Problem.
Once you reach the line containing "r²SCAN gives Ti₃FePd₂Al₃" in the data below, restate each line word for word up to and including the one containing "r2SCAN+rVV10 gives Cu4GaTe5".

Material to process.
DFT results

r²SCAN predicts that LaCd₃P₃ (space group P6₃/mmc, hexagonal) has a per-atom electron population of the occupied La(5d) states of 2.0, a per-atom electron population of the occupied La(4f) states of 0.2, a DOS-weighted average of E − E_VBM over occupied La 4f states of -1.80 eV, a per-atom electron population of the occupied Cd(4d) states of 10, a DOS-weighted average of E − E_VBM over occupied Cd 4d states of -8.90 eV and a per-atom electron population of the occupied P(3p) states of 4.4.
r²SCAN predicts that La₄PdIn₃ (space group P4/mmm, tetragonal) has a L* of 81, a CIE a* of -3, a colour coordinate b* of 5 and a chroma C* of 6.
r²SCAN gives Sr₂NiZn₆Ga (space group R3̄m, rhombohedral) an ε′(633 nm) of -3.4 and an imaginary dielectric function ε_2(633 nm) of 18.
r2SCAN+rVV10 predicts that Hg₂CdS₃ (space group Cmc2₁, orthorhombic) has a hydrostatic pressure coefficient of the energy gap of 26.7 meV/GPa, a calculated hydrostatic deformation potential of the gap (dE_g/dlnV) of -1.65 eV, a calculated derivative of the smallest direct gap with respect to ln V of -1.65 eV and an inverse volume compressibility of 62.0 GPa.
r²SCAN predicts that NdMgPt (space group P6̄2m, hexagonal) has a density of states at the Fermi level with spin-orbit coupling of 0.76 per eV per atom.
r²SCAN gives K₂TlF₃ (space group C2/m, monoclinic) a mean K Bader volume of 19.3 Å^3, a mean Tl Bader volume of 28.8 Å^3 and a mean F Bader volume of 17.0 Å^3.
r²SCAN gives BaZn₄Ge₃ (space group P4/mmm, tetragonal) a DOS at the Fermi level of 0.22 per eV per atom.
r²SCAN predicts that Nb₄CrRu₃ (space group P4/mmm, tetragonal) has an elastic shear modulus of 61.3 GPa, a Young's modulus of 169 GPa, a lateral contraction ratio ν of 0.38, a ρ_calc of 9.74 g/cm³, an inverse volume compressibility of 240 GPa and an A^U of 0.33.
r2SCAN+rVV10 predicts that NiSeS (space group P3m1, trigonal) has a nickel electric field gradient (V_zz) of 0.93 ×10²¹ V/m², a Ni-site field-gradient asymmetry parameter of 0.00, a magnitude of the Ni quadrupole coupling constant of 3.65 MHz, a maximum nickel nuclear quadrupole resonance (NQR) frequency of 1.82 MHz, a selenium electric field gradient (V_zz) of 4.48 ×10²¹ V/m² and a Se-site field-gradient asymmetry parameter of 0.00.
r²SCAN gives Ta2NiGe (space group P-1) an elastic stiffness constant C44 of 104 GPa, an elastic stiffness constant C55 of 90.3 GPa, an elastic stiffness constant C66 of 46.3 GPa, an elastic stiffness constant C14 of -4.3 GPa, an elastic stiffness constant C15 of 4.0 GPa and an elastic stiffness constant C16 of -3.9 GPa.
r2SCAN+rVV10 predicts that KTl2PO4 (space group Pmn21) has an effective hole mass along the crystallographic c axis of 0.46 m_e, a hole mass along the a-axis of 0.54 m_e and a hole effective mass along the b axis of 2.5 m_e.
r²SCAN gives Ti₃FePd₂Al₃ (space group P6̄2m, hexagonal) a DOS at the Fermi level of 0.46 per eV per atom.
r²SCAN gives Ti₂TaGe₂ (space group P4/mbm, tetragonal) a mean atoms-in-molecules (AIM) charge on Ti of 1.24 e, a mean atoms-in-molecules (AIM) charge on Ta of 0.31 e and a mean atoms-in-molecules (AIM) charge on Ge of -1.39 e.
r²SCAN predicts that ZrPt₆Zn (space group P4/mmm, tetragonal) has a formation energy from the elements of -0.78 eV atom⁻¹.
r2SCAN+rVV10 gives Cu4GaTe5 (space group R3m) a V/N of 25.4 A^3/atom.
r²SCAN predicts that RbH₂PO₃Se (space group Cm, monoclinic) has a mean Rb Bader volume of 26.9 Å^3, a mean H Bader volume of 1.3 Å^3, a mean P Bader volume of 6.3 Å^3, a mean O Bader volume of 17.5 Å^3 and a mean Se Bader volume of 39.8 Å^3.
r²SCAN gives FeRu₄Zn₂Ge (space group P4/mmm, tetragonal) a (ρλ)_max (worst transport axis) of 12.9 ×10⁻¹⁶ Ω m².
r2SCAN+rVV10 shifted to the HSE06 gap gives Al₂Te₂BrCl (space group Cm, monoclinic) a refractive index for 589 nm light polarised at an angle of 44° to the a-axis of 2.16, a principal refractive index at 589 nm (axis inclined 46° to c) of 2.26 and a refractive index at 589 nm for light polarized along b of 2.41.
r²SCAN gives MgH₂Se₂O₈ (space group P2₁/c, monoclinic) a magnesium electric field gradient (V_zz) of 0.50 ×10²¹ V/m², a Mg-site field-gradient asymmetry parameter of 0.15, a magnitude of the Mg quadrupole coupling constant of 2.40 MHz, a maximum magnesium nuclear quadrupole resonance (NQR) frequency of 0.715 MHz, a hydrogen electric field gradient (V_zz) of 2.90 ×10²¹ V/m² and a H-site field-gradient asymmetry parameter of 0.19.
r²SCAN gives ordered W₀.₂₅Mo₀.₇₅Cr (space group Pmmm, orthorhombic) a (ρλ)_max (worst transport axis) of 9.50 ×10⁻¹⁶ Ω m² and a spin polarization of the current of -23 %.
r²SCAN gives Ba₂Ag₃Ga₅ (space group Ibam, orthorhombic) a formation energy from the elements of -0.36 eV atom⁻¹.
r²SCAN gives NaCu₂AsSe₄ (space group I4̄2m, tetragonal) a magnitude of the Cu quadrupole coupling constant of 3.67 MHz, a maximum copper nuclear quadrupole resonance (NQR) frequency of 1.83 MHz, an arsenic electric field gradient (V_zz) of 1.27 ×10²¹ V/m², an As-site field-gradient asymmetry parameter of 0.00, a magnitude of the As quadrupole coupling constant of 9.57 MHz and a maximum arsenic nuclear quadrupole resonance (NQR) frequency of 4.78 MHz.
r²SCAN gives FeCo₅Ga₄ (space group P4/mmm, tetragonal) an average interband ε₂ between 800 and 2500 nm of 23.
r2SCAN+rVV10 gives BiInS2 (space group P21/m) a Pugh's ratio B/G of 2.12, a longitudinal speed of sound of 3.21 km/s, a transverse sound velocity of 1.73 km/s, a mean sound velocity v_m of 1.93 km/s, a Debye characteristic temperature of 190 K and a minimum lattice thermal conductivity of 0.41 W m⁻¹ K⁻¹.
r²SCAN gives CaCrGe₃ (space group P6₃/mmc, hexagonal) a maximum spin moment within an atomic sphere of 2.57 μ_B, an average spin splitting in the highest 1 eV of occupied states of 0.064 eV, a mean spin-splitting energy over the first 1 eV of the unoccupied bands of 0.083 eV, a maximal spin polarization P of the charge current of 0.0 % and a relative energy of the lowest-lying non-altermagnetic spin structure (lowest altermagnet taken as zero) of 53 meV per magnetic atom.
r2SCAN+U predicts that Ca₃V₁₀O₂₅ (space group P1, triclinic) has a mean atoms-in-molecules (AIM) charge on Ca of 1.67 e, a mean atoms-in-molecules (AIM) charge on V of 2.25 e and a mean atoms-in-molecules (AIM) charge on O of -1.10 e.
r²SCAN gives MgNi2In2 (space group P21/m) a λ_dip (reflectance) of 630 nm and a reflectance at the dip of 43 %.
r²SCAN gives NbMo₃Ga₂C₂ (space group P3m1, trigonal) a DOS at the Fermi level of 0.57 per eV per atom.
r²SCAN predicts that La₂PtZnIn (space group P2₁/m, monoclinic) has an interband ε_2 at 0.5 eV of 62, an interband ε_2 at 0.75 eV of 49, an interband ε_2 at 1 eV of 34, an interband ε_2 at 1.25 eV of 32, an interband ε_2 at 1.5 eV of 25 and an interband ε_2 at 2 eV of 18.
r²SCAN gives Y₂PdCu (space group P2₁/m, monoclinic) a shortest Pd–Cu bond length of 2.76 angstrom and a shortest Y–Cu bond length of 2.91 angstrom.
r²SCAN gives Sr2Pd3Ge2 (space group C2/m) a volume-normalised absorption cross-section of a small spherical particle in water over 400–700 nm of 20 μm²/μm³ and a volume-normalised absorption cross-section of a small spherical particle in water over 700–1350 nm of 5.4 μm²/μm³.
r²SCAN predicts that Ca₃Ta₂O₈ (space group I4₁/a, tetragonal) has an effective mass of electrons in the (001) plane of 12 m_e and an electron effective mass along c of 5.8 m_e.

Task response.
r²SCAN gives Ti₃FePd₂Al₃ (space group P6̄2m, hexagonal) a DOS at the Fermi level of 0.46 per eV per atom.
r²SCAN gives Ti₂TaGe₂ (space group P4/mbm, tetragonal) a mean atoms-in-molecules (AIM) charge on Ti of 1.24 e, a mean atoms-in-molecules (AIM) charge on Ta of 0.31 e and a mean atoms-in-molecules (AIM) charge on Ge of -1.39 e.
r²SCAN predicts that ZrPt₆Zn (space group P4/mmm, tetragonal) has a formation energy from the elements of -0.78 eV atom⁻¹.
r2SCAN+rVV10 gives Cu4GaTe5 (space group R3m) a V/N of 25.4 A^3/atom.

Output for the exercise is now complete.